Nothing but the lines from the one containing "glass | 11.8 |" through the one containing "glass | 20.5 |", both included, should be given again, each exactly as written below.

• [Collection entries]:
--- START ---
| Formula | Functional | Remark | Zero-frequency dielectric constant |
|---|---|---|---|
| melt-quenched amorphous TaHfTiGeOx (Ta:Hf:Ti:Ge = 39:30:16:15) | ML-r2SCAN meta-GGA | a learned potential made the glass | 16.9 |
| amorphous Zn66As21Al13 oxide | ML-r2SCAN meta-GGA | a learned potential made the glass | 11.3 |
| amorphous Se60Ba31Zr9 oxynitride with 19% N | ML-r2SCAN meta-GGA | a learned potential made the glass | 11.8 |
| melt-quenched amorphous GeInSnOx (Ge:In:Sn = 57:39:4) | ML-r2SCAN meta-GGA | a learned potential made the glass | 11.2 |
| melt-quenched amorphous Si-Y-Ca-O-N (cation ratio Si:Y:Ca = 74:15:11, N/(N+O) = 0.44) | ML-r2SCAN meta-GGA | a learned potential made the glass | 9.4 |
| amorphous Al80Ti20 oxide | ML-r2SCAN meta-GGA | a learned potential made the glass | 11.5 |
| amorphous Hf71Zr16Si13 oxynitride with 26% N | ML-r2SCAN meta-GGA | a learned potential made the glass | 20.5 |
| melt-quenched amorphous Si–N–O (22 at.% Si, 69 at.% N and 9 at.% O, mass density 3.077 g cm⁻³) | ML-r2SCAN meta-GGA | a learned potential made the glass | 8.3 |
| amorphous Ti92Pt8 oxide | ML-r2SCAN meta-GGA | a learned potential made the glass | 31.6 |
| melt-quenched amorphous Al-Y-La-O-N (cation ratio Al:Y:La = 86:9:5, N/(N+O) = 0.28) | ML-r2SCAN meta-GGA | a learned potential made the glass | 11.1 |
| melt-quenched amorphous HfGeMgOx (Hf:Ge:Mg = 64:28:8) | ML-r2SCAN meta-GGA | a learned potential made the glass | 14.9 |
| melt-quenched amorphous Sn-In-Zn-O (cation ratio Sn:In:Zn = 66:26:8) | ML-r2SCAN meta-GGA | a learned potential made the glass | 15.1 |
| amorphous In42Sn34Ga24 oxide | ML-r2SCAN meta-GGA | a learned potential made the glass | 14.8 |
| melt-quenched amorphous TaTiBiOx (Ta:Ti:Bi = 52:29:19) | ML-r2SCAN meta-GGA | a learned potential made the glass | 24.0 |
| amorphous Al51Si20B17In12 oxynitride with 8% N | ML-r2SCAN meta-GGA | a learned potential made the glass | 7.8 |
| amorphous Te43Sn32S25 | ML-r2SCAN meta-GGA | a learned potential made the glass | 34.9 |
| amorphous Si75Ge13Te8Ga4 oxide | ML-r2SCAN meta-GGA | a learned potential made the glass | 4.64 |
| melt-quenched amorphous LuHfOx (Lu:Hf = 59:41) | ML-r2SCAN meta-GGA | a learned potential made the glass | 16.7 |
| melt-quenched amorphous Ge–Se–S (48 at.% Ge, 16 at.% Se and 36 at.% S) | ML-r2SCAN meta-GGA | a learned potential made the glass | 17.3 |
| amorphous Si78La22 oxynitride with 17% N | ML-r2SCAN meta-GGA | a learned potential made the glass | 8.9 |
| melt-quenched amorphous HfBYOx (Hf:B:Y = 43:37:20) | ML-r2SCAN meta-GGA | a learned potential made the glass | 13.5 |
| melt-quenched amorphous InAlSnOx (In:Al:Sn = 52:27:21) | ML-r2SCAN meta-GGA | a learned potential made the glass | 14.0 |
| melt-quenched amorphous AlTaZrHfOx (Al:Ta:Zr:Hf = 30:27:24:19) | ML-r2SCAN meta-GGA | a learned potential made the glass | 16.8 |
| melt-quenched amorphous zirconium titanium tellurium oxide (Zr0.57Ti0.25Te0.18O2) | ML-r2SCAN meta-GGA | a learned potential made the glass | 22.6 |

Estimates, from a fitted model

# ML-estimated band gap [eV]; ML-estimated volume per atom [Å³/atom]; ML-estimated heat of formation [eV/atom]
Ca3EuRhO6: 2.00, 12.87, -2.8
BaTi0.5Hf0.5O3: 3.34, 13.71, -3.6
Te0.95S0.05: 0.42, 33.4, -0.01
Ho0.3Eu0.7O0.96: 0.75, 16.13, -3.2
CsAl(WO4)2: 4.73, 17.61, -2.5
CsTlO2: 2.31, 18.92, -1.1
Li6Pr3Sb5: 0.48, 23.7, -1.0
Mg3AgSbS6: 2.25, 21.9, -1.0
Li2ZnSnTe4 (Pc): 1.10, 30.4, -0.63
Sr0.4Ca0.6Ga4O7: 4.68, 13.16, -2.5
Cs2AgBi0.7Sb0.3Br6: 2.14, 36.1, -1.2
AlAs0.7Sb0.3: 1.75, 24.4, -0.48
MgInPSe: 2.27, 25.8, -0.8
Gd1.9Eu0.1S2O: 2.83, 20.0, -2.9
Ge2.17Co0.83O4: 2.88, 12.40, -1.7
SmGaO3: 4.94, 11.34, -3.1
CsCa0.95Tm0.05Cl3: 7.92, 31.7, -2.7
HfTe0.15Se1.85: 0.85, 25.3, -1.4
Na2Cd(SiSe3)2: 2.69, 26.3, -0.9
Cs5Sb(PSe3)4: 2.00, 33.8, -0.75
La0.75Ga0.25BS3: 3.01, 20.4, -1.3
ZrO3 (P2_1/m): 4.69, 11.64, -2.9
Ga1.36Sb0.64Te0.06: 0.64, 23.9, -0.13
LiCl0.25Br0.75: 7.53, 20.1, -1.9
RbBi0.9Sb2.1Te5: 0.32, 35.0, -0.33
Na2In2SiSe6: 2.64, 27.9, -0.9
Li2SrH4: 4.17, 11.16, -0.51
HgCo2O4 (Fd-3m): 1.58, 10.66, -1.1
Ni0.1Pb0.9SO3: 3.67, 14.85, -1.4
FeCu0.9Mg0.1O2: 1.45, 11.36, -1.4
Y0.0382Co0.3438Zn2.608O4: 2.46, 11.37, -1.6
HgGeAsSe4: 1.63, 26.0, -0.25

tetragonal AgAlS$_{2}$(101) covered by WC-type ZrTe(10$\bar{1}$0); ML-r2SCAN+rVV10 (remark: this method failed a lab check); work of separation per unit area 0.39 J/m²
interface of MgSe with InAlAs (In content 25%), pseudomorphic on In$_{0.25}$Al$_{0.75}$As(001); ML-HSE06 + spin-orbit coupling (remark: this method failed a lab check); CBO (In$_{0.25}$Al$_{0.75}$As relative to MgSe) -0.01 eV
Cmcm TaB(010) on I4/mcm Co2B(101); ML-r2SCAN+rVV10 (remark: this method failed a lab check); work of separation per unit area 5.95 J/m²
orthorhombic Sr$_{2}$Rh$_{2}$As (Fdd2), neutral Sr vacancy, strontium chemical potential at its upper limit; ML-r2SCAN; defect formation enthalpy ΔH$_{f}$ 2.42 eV
La$_{0.82}$Pb$_{0.18}$O$_{1.41}$ glass; ML-r2SCAN (remark: a learned potential made the glass); static relative permittivity ε$_{r}$ 25.1
trigonal RbSr$_{2}$NCl$_{2}$ (P$\bar{3}$m1); ML-DD-RSH-CAM with spin-orbit coupling; predicted band gap 3.71 eV
orthorhombic Fe$_{3}$Ni$_{19}$AgTe$_{4}$Pd (Imm2); ML-r2SCAN; predicted band gap 0.00 eV
RbTlCdGeS4 (I-42m), S migration by the vacancy mechanism, charge: -2, path: the easiest; ML-HSE06 on a learned potential's paths; diffusion energy barrier 0.65 eV
rhombohedral ScMn$_{9}$InPd$_{3}$ (R$\bar{3}$); ML-r2SCAN; ρ(300 K) 96 μΩ-cm
Fm-3m LiI(111) on F-43m ZnS(110); ML-r2SCAN+rVV10 (remark: this method failed a lab check); work of separation per unit area 0.32 J/m²
RuAl(110) on a SrVO$_{3}$(110) substrate; ML-r2SCAN+rVV10 (remark: this method failed a lab check); interface separation energy 1.59 J/m²
YAlPb3Se12 (Cmcm), (100) surface; ML-r2SCAN; surface energy per unit area 0.17 J/m²
Rb3TeO3F3 (R3); ML-r2SCAN; bulk modulus B$_{0}$ 31.2 GPa
Ta$_{0.52}$Te$_{0.18}$Ti$_{0.15}$W$_{0.15}$O$_{2.41}$ glass; ML-r2SCAN (remark: a learned potential made the glass); static relative permittivity ε$_{r}$ 19.5
Pd5As3 (P3121), neutral Pd vacancy, Pd-rich; ML-r2SCAN; defect formation enthalpy ΔH$_{f}$ 0.68 eV
orthorhombic CaIn$_{2}$S$_{4}$ (Cccm), substitutional La on the Ca site, at the allowed chemical potentials that minimize its formation energy; ML-r2SCAN with HSE06 band edges (remark: further charges may be stable); formation energy with the Fermi level at midgap -0.34 eV
orthorhombic KNaTe (Pnma), Te vacancy, at the allowed chemical potentials that minimize its formation energy; ML-r2SCAN+rVV10 with HSE06 band edges (remark: further charges may be stable); formation energy with the Fermi level at midgap 0.11 eV
LaAlO3 (R-3), (0001) surface; ML-r2SCAN+U+rVV10; IP 4.21 eV
cubic Sc$_{6}$In$_{2}$ON (Fm$\bar{3}$m); ML-r2SCAN; bulk modulus B$_{0}$ 109 GPa
Ge$_{0.59}$As$_{0.16}$Se$_{0.25}$ glass; ML-r2SCAN with HSE06's shift (remark: a learned potential made the glass; this method failed a lab check); predicted E$_{Tauc}$ 0.50 eV
C6H8SrN6O8 (P-1); ML-r2SCAN+rVV10; predicted band gap 4.62 eV
monoclinic RbIn(HAsO$_{4}$)$_{2}$ (P2$_{1}$/c); ML-HSE06; predicted band gap 5.07 eV
rhombohedral Al$_{3}$Fe$_{6}$Ir (R3m), Fe_Ir + Ir_Fe antisite pair, charge: 0; ML-r2SCAN; antisite pair formation energy (nearby sites) -0.18 eV
monoclinic ZrSe$_{3}$(001)/tetragonal ZnF$_{2}$(100) stack; ML-r2SCAN+rVV10 with HSE06 band edges; VBO (ZrSe$_{3}$ relative to ZnF$_{2}$) 4.49 eV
--- END ---
• [Task result]:
| amorphous Se60Ba31Zr9 oxynitride with 19% N | ML-r2SCAN meta-GGA | a learned potential made the glass | 11.8 |
| melt-quenched amorphous GeInSnOx (Ge:In:Sn = 57:39:4) | ML-r2SCAN meta-GGA | a learned potential made the glass | 11.2 |
| melt-quenched amorphous Si-Y-Ca-O-N (cation ratio Si:Y:Ca = 74:15:11, N/(N+O) = 0.44) | ML-r2SCAN meta-GGA | a learned potential made the glass | 9.4 |
| amorphous Al80Ti20 oxide | ML-r2SCAN meta-GGA | a learned potential made the glass | 11.5 |
| amorphous Hf71Zr16Si13 oxynitride with 26% N | ML-r2SCAN meta-GGA | a learned potential made the glass | 20.5 |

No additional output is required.